• Work to complete: Would you write out the entries below, every one of them, exactly?
#### Data for analysis
First-principles data

Task: estimate the r2SCAN+rVV10 shifted to the HSE06 gap result for TlP₂ (#14).
Answer: theoretical E_onset − Eg 0.37 eV, threshold energy for direct absorption of 10 per micrometer 1.80 eV, direct absorption coefficient at 589 nm 19 per μm and photovoltaic efficiency limit of a 0.5 μm film from direct optical transitions 12.3 %

Task: estimate the r2SCAN+U+rVV10 shifted to the HSE06 gap result for Tl₂MnBr₅ (#8).
Answer: theoretical E_onset − Eg 0.15 eV, threshold energy for direct absorption of 10 per micrometer 1.37 eV, direct absorption coefficient at 589 nm 15 per μm and photovoltaic efficiency limit of a 0.5 μm film from direct optical transitions 28.2 %

Task: estimate the r2SCAN+rVV10 shifted to the HSE06 gap result for LiTlCdTe₂ (#12).
Answer: theoretical E_onset − Eg 0.14 eV, threshold energy for direct absorption of 10 per micrometer 2.52 eV, direct absorption coefficient at 589 nm 0.23 per μm and photovoltaic efficiency limit of a 0.5 μm film from direct optical transitions 17.8 %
########
• Reply to the task:
First-principles data

Task: estimate the r2SCAN+rVV10 shifted to the HSE06 gap result for TlP₂ (#14).
Answer: theoretical E_onset − Eg 0.37 eV, threshold energy for direct absorption of 10 per micrometer 1.80 eV, direct absorption coefficient at 589 nm 19 per μm and photovoltaic efficiency limit of a 0.5 μm film from direct optical transitions 12.3 %

Task: estimate the r2SCAN+U+rVV10 shifted to the HSE06 gap result for Tl₂MnBr₅ (#8).
Answer: theoretical E_onset − Eg 0.15 eV, threshold energy for direct absorption of 10 per micrometer 1.37 eV, direct absorption coefficient at 589 nm 15 per μm and photovoltaic efficiency limit of a 0.5 μm film from direct optical transitions 28.2 %

Task: estimate the r2SCAN+rVV10 shifted to the HSE06 gap result for LiTlCdTe₂ (#12).
Answer: theoretical E_onset − Eg 0.14 eV, threshold energy for direct absorption of 10 per micrometer 2.52 eV, direct absorption coefficient at 589 nm 0.23 per μm and photovoltaic efficiency limit of a 0.5 μm film from direct optical transitions 17.8 %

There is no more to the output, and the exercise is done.